• THE PROBLEM: Beneath this line is the data. Output exactly the lines from the line with "Fd-3m ZrMo2(100) on" to the line with "separation 3.76 J m⁻²", both ends included, and nothing more.

(LISTED ENTRIES)

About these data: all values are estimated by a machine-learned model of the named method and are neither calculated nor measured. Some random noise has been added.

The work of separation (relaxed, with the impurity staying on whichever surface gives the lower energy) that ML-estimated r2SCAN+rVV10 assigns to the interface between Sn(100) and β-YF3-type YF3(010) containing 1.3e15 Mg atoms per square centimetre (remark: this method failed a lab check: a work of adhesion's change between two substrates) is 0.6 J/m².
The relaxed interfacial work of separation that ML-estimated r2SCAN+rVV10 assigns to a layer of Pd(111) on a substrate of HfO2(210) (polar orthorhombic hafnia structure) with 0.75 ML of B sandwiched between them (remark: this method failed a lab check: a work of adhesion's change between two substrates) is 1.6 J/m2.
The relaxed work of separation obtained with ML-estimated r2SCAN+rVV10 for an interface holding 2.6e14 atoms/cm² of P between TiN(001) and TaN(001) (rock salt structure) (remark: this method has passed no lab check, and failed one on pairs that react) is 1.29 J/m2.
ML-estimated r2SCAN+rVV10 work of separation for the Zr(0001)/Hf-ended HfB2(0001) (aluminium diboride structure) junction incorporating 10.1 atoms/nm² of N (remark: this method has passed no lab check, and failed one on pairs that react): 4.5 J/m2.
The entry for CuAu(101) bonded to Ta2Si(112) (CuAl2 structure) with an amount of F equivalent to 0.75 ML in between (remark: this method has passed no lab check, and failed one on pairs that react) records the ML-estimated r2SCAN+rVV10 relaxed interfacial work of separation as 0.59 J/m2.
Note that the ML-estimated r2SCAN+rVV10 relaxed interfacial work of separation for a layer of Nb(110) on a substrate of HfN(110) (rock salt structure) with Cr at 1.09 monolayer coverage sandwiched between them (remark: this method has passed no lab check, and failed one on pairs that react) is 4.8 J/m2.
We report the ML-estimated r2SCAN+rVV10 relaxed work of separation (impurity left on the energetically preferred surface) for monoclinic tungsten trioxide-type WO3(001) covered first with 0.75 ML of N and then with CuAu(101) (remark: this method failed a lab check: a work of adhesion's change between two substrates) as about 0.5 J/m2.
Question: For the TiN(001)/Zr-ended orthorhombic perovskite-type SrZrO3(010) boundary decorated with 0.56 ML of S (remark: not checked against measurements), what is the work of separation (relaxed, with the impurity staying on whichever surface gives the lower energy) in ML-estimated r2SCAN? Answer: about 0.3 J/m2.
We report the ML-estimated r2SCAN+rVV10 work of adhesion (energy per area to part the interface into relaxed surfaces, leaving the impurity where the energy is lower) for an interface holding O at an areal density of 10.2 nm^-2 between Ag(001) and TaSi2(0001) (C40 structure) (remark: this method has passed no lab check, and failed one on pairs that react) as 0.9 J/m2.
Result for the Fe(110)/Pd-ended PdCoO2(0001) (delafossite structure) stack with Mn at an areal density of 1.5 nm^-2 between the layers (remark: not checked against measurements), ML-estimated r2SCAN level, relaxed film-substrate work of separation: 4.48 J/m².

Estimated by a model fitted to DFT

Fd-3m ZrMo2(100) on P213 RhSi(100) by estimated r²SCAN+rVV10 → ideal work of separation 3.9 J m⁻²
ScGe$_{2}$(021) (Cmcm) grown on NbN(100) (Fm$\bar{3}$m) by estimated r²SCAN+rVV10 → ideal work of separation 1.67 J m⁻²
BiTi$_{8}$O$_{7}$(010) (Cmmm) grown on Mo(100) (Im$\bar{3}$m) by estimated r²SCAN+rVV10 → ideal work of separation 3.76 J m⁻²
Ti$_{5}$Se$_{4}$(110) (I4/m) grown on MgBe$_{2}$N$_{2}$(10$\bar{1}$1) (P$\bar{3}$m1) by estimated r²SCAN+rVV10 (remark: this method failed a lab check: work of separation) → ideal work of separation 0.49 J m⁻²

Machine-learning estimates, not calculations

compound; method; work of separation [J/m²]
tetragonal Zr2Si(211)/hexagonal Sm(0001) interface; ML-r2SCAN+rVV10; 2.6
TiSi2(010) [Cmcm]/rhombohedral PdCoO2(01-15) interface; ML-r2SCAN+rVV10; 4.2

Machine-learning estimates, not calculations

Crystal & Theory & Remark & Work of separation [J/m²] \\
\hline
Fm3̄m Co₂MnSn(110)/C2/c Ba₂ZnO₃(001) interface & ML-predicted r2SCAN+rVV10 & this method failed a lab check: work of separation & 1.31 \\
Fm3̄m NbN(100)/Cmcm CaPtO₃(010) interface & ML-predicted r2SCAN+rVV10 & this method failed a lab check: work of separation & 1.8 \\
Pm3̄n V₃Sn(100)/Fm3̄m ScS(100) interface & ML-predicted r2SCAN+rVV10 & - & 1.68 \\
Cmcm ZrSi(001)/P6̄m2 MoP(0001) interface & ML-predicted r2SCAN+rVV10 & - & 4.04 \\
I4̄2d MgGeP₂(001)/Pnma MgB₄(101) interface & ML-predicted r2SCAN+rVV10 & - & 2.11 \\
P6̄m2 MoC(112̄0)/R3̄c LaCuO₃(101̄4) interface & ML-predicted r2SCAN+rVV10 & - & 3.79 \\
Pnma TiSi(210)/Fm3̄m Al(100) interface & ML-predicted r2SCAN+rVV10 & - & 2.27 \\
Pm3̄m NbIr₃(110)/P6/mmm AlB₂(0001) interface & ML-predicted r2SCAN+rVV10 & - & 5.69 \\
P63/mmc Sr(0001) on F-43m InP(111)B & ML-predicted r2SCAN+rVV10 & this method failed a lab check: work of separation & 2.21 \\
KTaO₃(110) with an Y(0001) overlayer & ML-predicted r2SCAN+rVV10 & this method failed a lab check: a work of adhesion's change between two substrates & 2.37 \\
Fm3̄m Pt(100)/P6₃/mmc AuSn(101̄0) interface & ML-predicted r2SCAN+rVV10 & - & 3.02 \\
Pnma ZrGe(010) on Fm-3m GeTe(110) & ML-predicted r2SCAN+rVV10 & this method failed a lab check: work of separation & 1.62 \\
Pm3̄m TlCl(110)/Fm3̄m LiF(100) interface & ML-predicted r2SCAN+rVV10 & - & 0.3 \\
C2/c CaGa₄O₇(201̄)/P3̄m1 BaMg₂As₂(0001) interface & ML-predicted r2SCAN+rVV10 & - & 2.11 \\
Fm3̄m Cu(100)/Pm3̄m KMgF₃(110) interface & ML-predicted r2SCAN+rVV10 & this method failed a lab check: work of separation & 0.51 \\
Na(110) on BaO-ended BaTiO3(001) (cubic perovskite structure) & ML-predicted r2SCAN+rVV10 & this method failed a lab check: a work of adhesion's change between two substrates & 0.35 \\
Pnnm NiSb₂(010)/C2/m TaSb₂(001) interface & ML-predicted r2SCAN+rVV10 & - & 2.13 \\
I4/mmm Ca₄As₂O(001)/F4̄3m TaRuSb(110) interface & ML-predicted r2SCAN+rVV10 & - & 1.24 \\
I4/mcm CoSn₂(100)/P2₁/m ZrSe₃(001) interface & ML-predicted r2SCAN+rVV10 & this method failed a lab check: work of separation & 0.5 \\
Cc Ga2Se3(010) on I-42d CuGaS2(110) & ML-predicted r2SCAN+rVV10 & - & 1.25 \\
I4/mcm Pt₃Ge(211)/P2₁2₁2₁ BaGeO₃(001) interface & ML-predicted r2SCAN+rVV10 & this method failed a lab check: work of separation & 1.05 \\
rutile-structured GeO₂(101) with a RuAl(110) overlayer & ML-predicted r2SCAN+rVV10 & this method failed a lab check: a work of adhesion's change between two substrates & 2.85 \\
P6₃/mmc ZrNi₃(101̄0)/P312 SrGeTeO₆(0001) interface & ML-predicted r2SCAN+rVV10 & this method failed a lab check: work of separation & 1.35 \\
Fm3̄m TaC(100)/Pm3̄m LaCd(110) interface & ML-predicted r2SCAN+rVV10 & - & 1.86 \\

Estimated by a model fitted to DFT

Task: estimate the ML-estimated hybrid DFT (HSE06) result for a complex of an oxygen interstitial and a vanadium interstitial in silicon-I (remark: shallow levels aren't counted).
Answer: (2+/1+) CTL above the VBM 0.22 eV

(End LISTED ENTRIES)

• SOLUTION:
Fd-3m ZrMo2(100) on P213 RhSi(100) by estimated r²SCAN+rVV10 → ideal work of separation 3.9 J m⁻²
ScGe$_{2}$(021) (Cmcm) grown on NbN(100) (Fm$\bar{3}$m) by estimated r²SCAN+rVV10 → ideal work of separation 1.67 J m⁻²
BiTi$_{8}$O$_{7}$(010) (Cmmm) grown on Mo(100) (Im$\bar{3}$m) by estimated r²SCAN+rVV10 → ideal work of separation 3.76 J m⁻²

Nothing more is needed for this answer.